**WHAT IS EXPECTED**:
Write out all of the listing exactly. Add nothing to it.

----

Computed values

GGA-PBEsol predicts that a kink on the close-packed B-type step (triangular microfacet) on the (111) surface of Ir (space group #225) (unreconstructed, from the vicinal (13 15 7) surface with kinks 9.5 Å apart and terraces 7.8 Å wide, for the Ir atom with 10 neighbours within 3.25 Å) has an outward relaxation perpendicular to the vicinal surface relative to the bulk-terminated position of 0.03 angstrom, a mean signed deviation of bond lengths from their bulk values of 0.1 % and an occupied d-band center relative to the Fermi level of -3.30 eV.
HSE06 (relaxed in HSE06) gives Cl interstitial in amorphous In-Ga-Zn-O (In:Ga:Zn = 1:1:4) (Fermi level at the conduction band minimum, against ½Cl2) (remark: a learned potential made the glass; not checked against measurements) a σ(E_f) over sites, q = -1 of 0.28 eV.
r²SCAN+rVV10 gives a shorted capacitor of tetragonal (P4mm) BaTiO3 (001) between Ru-ended RuAl(001) electrodes (17 cation planes thick, ending in BaO, CsCl-type RuAl strained to fit the film, abrupt single-domain model, planes counted from the interface that the polarization points away from) (remark: not checked against measurements; the electrode is strained by up to 5.9%) an out-of-plane polar displacement of cations relative to anions in cation layer 7 of 0.11 angstrom, an out-of-plane polar displacement of cations relative to anions in cation layer 8 of 0.13 angstrom, an out-of-plane polar displacement of cations relative to anions in cation layer 9 of 0.11 angstrom, an out-of-plane polar displacement of cations relative to anions in cation layer 10 of 0.13 angstrom, an out-of-plane polar displacement of cations relative to anions in cation layer 11 of 0.11 angstrom and an out-of-plane polar displacement of cations relative to anions in cation layer 12 of 0.13 angstrom.
HISS gives an O vacancy holding one H in amorphous InGaZnO4 (mean over sites) (remark: a learned potential made the glass; not checked against measurements; leaves out levels buried in the valence band, so may be too shallow; some of its traps are shallow in r2SCAN, and may ionise in a larger cell) an occupied Kohn-Sham defect level with respect to the conduction band edge, charge -1 of -1.25 eV.
transition-state theory on optB88-vdW//r²SCAN+rVV10 predicts that the reaction O-H* + HfCp2Me2 → O-Hf(C5H5)2Me* + CH4 (HfCp2Me2 = bis(cyclopentadienyl)dimethylhafnium) at a full inhibitor layer of bis(dimethylamino)dimethylsilane (bound by SiMe2(NMe2)2 + H* → SiC4H12N* + C2H7N; 1.7 per nm²) on a-HfO₂ with an OH site density of 6.7 sites/nm² (1.19 nm² cell, gas at 10 Pa) (remark: not checked against measurements; one patch of a glass that a learned potential made; with estimated vibrations) has an activation energy for reaction out of the adsorbed state from the Arrhenius equation at 250 °C of 1.96 eV, a log10 of the forward rate constant from the adsorbed state (s⁻¹) at 250 °C of -7.6, a log10 of the backward rate constant (s⁻¹) at 250 °C of -8.7 and a log10 of the reaction probability per impingement at T = 250 °C of -18.6.
r²SCAN with HSE06 band edges gives a Ti-on-B substitution in zincblende BP (space group #216) (remark: a further charge may be stable; this method missed its lab check) a most positive stable charge state of 1 e and a minimum stable charge state of 0.00 e.
scalar-relativistic r²SCAN predicts that an isolated pair of neutral Xe and Ba atoms (lowest electronic state found, positive if the Ba end is positive) has a dipole at 3.75 Å internuclear separation of -2.56 D, a dipole at 4 Å internuclear separation of -2.13 D and a dipole at 4.4 Å internuclear separation of -1.39 D.
GGA-PBEsol gives the band of the bend of OH bonded to Hf and Si (one mode per cell) at the reacting site before the step O-HfCl3* + NH3 → O-HfCl2(NH2)* + HCl (earlier: HfCl4 binds at O-H and loses Cl as HCl) on α-cristobalite SiO₂(101) surface with 4.9 single silanol groups per nm² (1.6 nm² cell) (remark: not checked against measurements; rough, from few k-points) an in-plane IR intensity per cell (x + y) of 97 km/mol.
r²SCAN+rVV10 predicts that a free-standing (110) film of 6 cation layers cut from α-PbO2-type (Pbcn) TiO2 (indexed on a 4.5 × 5.5 × 4.9 Å cell, bare) (remark: not checked against measurements) has a longitudinal surface stress along the 4.88 Å edge of the surface cell (negative if compressive) of -4.78 N/m, a tension-positive surface stress at right angles to the cell's 4.88 Å side of -2.26 N/m and an unsigned shear surface stress along the cell's 4.88 Å side of 0.00 N/m.
r²SCAN-D4//ωB97X-D3(BJ) gives the gas-phase oxidative addition WCp2 + SiH2Cl2 → WH(SiHCl2)Cp2 (remark: the same calculation in ωB97M-V missed its lab check on activation energies; spin-contaminated; strong spin-orbit coupling is left out) an enthalpy barrier at 298 K with respect to the free reactants on the singlet potential energy surface of 13.8 kJ/mol.
PBEsol (partly with r²SCAN force constants) + T-matrix and Boltzmann transport gives an As interstitial defect in c-BN (charge +3, no free-carrier scattering) (remark: the same calculation in r2SCAN missed its lab check on dopants that give free carriers; the defect's scattering is probably a little low; rough, as it's largely extrapolated to long waves) a lattice thermal conductivity at 300 K for a defect concentration of 1 × 10²¹ cm⁻³ of 65.9 W m⁻¹ K⁻¹.
LDA gives polar orthorhombic (Pca21) ZrO2 with La on 6.25% of the cation sites and Ta on 6.25% of the cation sites ((001) film at +2% biaxial strain, one quasi-random Zr28La2Ta2O64 cell) (remark: not checked against measurements) a unit-cell edge length a of 5.335 angstrom, a lattice parameter b of 5.153 angstrom and a unit-cell parameter c of 4.995 angstrom.
scalar-relativistic PBE0 gives the C–Kr pair (neutral atoms, isolated) (lowest electronic state found, head-on collision, by centre-of-mass energy) (remark: not checked against measurements) a distance of closest approach at 1 eV of 1.794 angstrom, a distance of closest approach at 3 eV of 1.571 angstrom, a distance of closest approach at 10 eV of 1.313 angstrom, a distance of closest approach at 30 eV of 1.082 angstrom, a distance of closest approach at 100 eV of 0.829 angstrom and a distance of closest approach at 300 eV of 0.592 angstrom.
r²SCAN+rVV10//rev-vdW-DF2 gives the elementary step *SiCl₃N(C(CH₃)(NCH₃))(CH₃) → *SiCl₂N(C(CH₃)(NCH₃))(CH₃) + *Cl over CoSi₂(111) (Si-terminated) (remark: the same calculation in rev-vdW-DF2 missed its lab check; a lower, chelated state may have been missed; the saddle is mainly another motion than the bond's breaking) an E_TS − E_IS, with the adsorbed reactant as initial state of 0.98 eV.
HSE predicts that a S-on-O substitution in monoclinic ZrO₂ (space group #14) (on the O site with 3 Zr neighbours at a mean 2.09 Å, net spin 0 μB at charge 0 and 1 μB at charge -1) (remark: such energies were too low in their lab check) has an E_abs for electron photoemission to the conduction band from q = -1 (vertical) of 0.99 eV.
rev-vdW-DF2//r²SCAN+rVV10 gives the reaction Mo(cht)(CO)3 → Mo(cht)(CO)2* + CO (Mo(cht)(CO)3 = tricarbonyl(cycloheptatriene)molybdenum) at a full inhibitor layer of butanal (bound by butanal → C4H8O*; 0.9 per nm²) on amorphous Si₃N₄ with surface densities of 4.3 NH₂ and 4.3 NH per nm² (1.16 nm² cell) (remark: not checked against measurements; its edge-sharing tetrahedra may be unusually reactive; one patch of a glass that a learned potential made; the slab has a lower form) a reaction energy to the adsorbed products, relative to the separated reactants of 0.11 eV and a net reaction energy with reactants and products at infinite separation of 0.32 eV.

----

**ANSWER SECTION**:
Computed values

GGA-PBEsol predicts that a kink on the close-packed B-type step (triangular microfacet) on the (111) surface of Ir (space group #225) (unreconstructed, from the vicinal (13 15 7) surface with kinks 9.5 Å apart and terraces 7.8 Å wide, for the Ir atom with 10 neighbours within 3.25 Å) has an outward relaxation perpendicular to the vicinal surface relative to the bulk-terminated position of 0.03 angstrom, a mean signed deviation of bond lengths from their bulk values of 0.1 % and an occupied d-band center relative to the Fermi level of -3.30 eV.
HSE06 (relaxed in HSE06) gives Cl interstitial in amorphous In-Ga-Zn-O (In:Ga:Zn = 1:1:4) (Fermi level at the conduction band minimum, against ½Cl2) (remark: a learned potential made the glass; not checked against measurements) a σ(E_f) over sites, q = -1 of 0.28 eV.
r²SCAN+rVV10 gives a shorted capacitor of tetragonal (P4mm) BaTiO3 (001) between Ru-ended RuAl(001) electrodes (17 cation planes thick, ending in BaO, CsCl-type RuAl strained to fit the film, abrupt single-domain model, planes counted from the interface that the polarization points away from) (remark: not checked against measurements; the electrode is strained by up to 5.9%) an out-of-plane polar displacement of cations relative to anions in cation layer 7 of 0.11 angstrom, an out-of-plane polar displacement of cations relative to anions in cation layer 8 of 0.13 angstrom, an out-of-plane polar displacement of cations relative to anions in cation layer 9 of 0.11 angstrom, an out-of-plane polar displacement of cations relative to anions in cation layer 10 of 0.13 angstrom, an out-of-plane polar displacement of cations relative to anions in cation layer 11 of 0.11 angstrom and an out-of-plane polar displacement of cations relative to anions in cation layer 12 of 0.13 angstrom.
HISS gives an O vacancy holding one H in amorphous InGaZnO4 (mean over sites) (remark: a learned potential made the glass; not checked against measurements; leaves out levels buried in the valence band, so may be too shallow; some of its traps are shallow in r2SCAN, and may ionise in a larger cell) an occupied Kohn-Sham defect level with respect to the conduction band edge, charge -1 of -1.25 eV.
transition-state theory on optB88-vdW//r²SCAN+rVV10 predicts that the reaction O-H* + HfCp2Me2 → O-Hf(C5H5)2Me* + CH4 (HfCp2Me2 = bis(cyclopentadienyl)dimethylhafnium) at a full inhibitor layer of bis(dimethylamino)dimethylsilane (bound by SiMe2(NMe2)2 + H* → SiC4H12N* + C2H7N; 1.7 per nm²) on a-HfO₂ with an OH site density of 6.7 sites/nm² (1.19 nm² cell, gas at 10 Pa) (remark: not checked against measurements; one patch of a glass that a learned potential made; with estimated vibrations) has an activation energy for reaction out of the adsorbed state from the Arrhenius equation at 250 °C of 1.96 eV, a log10 of the forward rate constant from the adsorbed state (s⁻¹) at 250 °C of -7.6, a log10 of the backward rate constant (s⁻¹) at 250 °C of -8.7 and a log10 of the reaction probability per impingement at T = 250 °C of -18.6.
r²SCAN with HSE06 band edges gives a Ti-on-B substitution in zincblende BP (space group #216) (remark: a further charge may be stable; this method missed its lab check) a most positive stable charge state of 1 e and a minimum stable charge state of 0.00 e.
scalar-relativistic r²SCAN predicts that an isolated pair of neutral Xe and Ba atoms (lowest electronic state found, positive if the Ba end is positive) has a dipole at 3.75 Å internuclear separation of -2.56 D, a dipole at 4 Å internuclear separation of -2.13 D and a dipole at 4.4 Å internuclear separation of -1.39 D.
GGA-PBEsol gives the band of the bend of OH bonded to Hf and Si (one mode per cell) at the reacting site before the step O-HfCl3* + NH3 → O-HfCl2(NH2)* + HCl (earlier: HfCl4 binds at O-H and loses Cl as HCl) on α-cristobalite SiO₂(101) surface with 4.9 single silanol groups per nm² (1.6 nm² cell) (remark: not checked against measurements; rough, from few k-points) an in-plane IR intensity per cell (x + y) of 97 km/mol.
r²SCAN+rVV10 predicts that a free-standing (110) film of 6 cation layers cut from α-PbO2-type (Pbcn) TiO2 (indexed on a 4.5 × 5.5 × 4.9 Å cell, bare) (remark: not checked against measurements) has a longitudinal surface stress along the 4.88 Å edge of the surface cell (negative if compressive) of -4.78 N/m, a tension-positive surface stress at right angles to the cell's 4.88 Å side of -2.26 N/m and an unsigned shear surface stress along the cell's 4.88 Å side of 0.00 N/m.
r²SCAN-D4//ωB97X-D3(BJ) gives the gas-phase oxidative addition WCp2 + SiH2Cl2 → WH(SiHCl2)Cp2 (remark: the same calculation in ωB97M-V missed its lab check on activation energies; spin-contaminated; strong spin-orbit coupling is left out) an enthalpy barrier at 298 K with respect to the free reactants on the singlet potential energy surface of 13.8 kJ/mol.
PBEsol (partly with r²SCAN force constants) + T-matrix and Boltzmann transport gives an As interstitial defect in c-BN (charge +3, no free-carrier scattering) (remark: the same calculation in r2SCAN missed its lab check on dopants that give free carriers; the defect's scattering is probably a little low; rough, as it's largely extrapolated to long waves) a lattice thermal conductivity at 300 K for a defect concentration of 1 × 10²¹ cm⁻³ of 65.9 W m⁻¹ K⁻¹.
LDA gives polar orthorhombic (Pca21) ZrO2 with La on 6.25% of the cation sites and Ta on 6.25% of the cation sites ((001) film at +2% biaxial strain, one quasi-random Zr28La2Ta2O64 cell) (remark: not checked against measurements) a unit-cell edge length a of 5.335 angstrom, a lattice parameter b of 5.153 angstrom and a unit-cell parameter c of 4.995 angstrom.
scalar-relativistic PBE0 gives the C–Kr pair (neutral atoms, isolated) (lowest electronic state found, head-on collision, by centre-of-mass energy) (remark: not checked against measurements) a distance of closest approach at 1 eV of 1.794 angstrom, a distance of closest approach at 3 eV of 1.571 angstrom, a distance of closest approach at 10 eV of 1.313 angstrom, a distance of closest approach at 30 eV of 1.082 angstrom, a distance of closest approach at 100 eV of 0.829 angstrom and a distance of closest approach at 300 eV of 0.592 angstrom.
r²SCAN+rVV10//rev-vdW-DF2 gives the elementary step *SiCl₃N(C(CH₃)(NCH₃))(CH₃) → *SiCl₂N(C(CH₃)(NCH₃))(CH₃) + *Cl over CoSi₂(111) (Si-terminated) (remark: the same calculation in rev-vdW-DF2 missed its lab check; a lower, chelated state may have been missed; the saddle is mainly another motion than the bond's breaking) an E_TS − E_IS, with the adsorbed reactant as initial state of 0.98 eV.
HSE predicts that a S-on-O substitution in monoclinic ZrO₂ (space group #14) (on the O site with 3 Zr neighbours at a mean 2.09 Å, net spin 0 μB at charge 0 and 1 μB at charge -1) (remark: such energies were too low in their lab check) has an E_abs for electron photoemission to the conduction band from q = -1 (vertical) of 0.99 eV.
rev-vdW-DF2//r²SCAN+rVV10 gives the reaction Mo(cht)(CO)3 → Mo(cht)(CO)2* + CO (Mo(cht)(CO)3 = tricarbonyl(cycloheptatriene)molybdenum) at a full inhibitor layer of butanal (bound by butanal → C4H8O*; 0.9 per nm²) on amorphous Si₃N₄ with surface densities of 4.3 NH₂ and 4.3 NH per nm² (1.16 nm² cell) (remark: not checked against measurements; its edge-sharing tetrahedra may be unusually reactive; one patch of a glass that a learned potential made; the slab has a lower form) a reaction energy to the adsorbed products, relative to the separated reactants of 0.11 eV and a net reaction energy with reactants and products at infinite separation of 0.32 eV.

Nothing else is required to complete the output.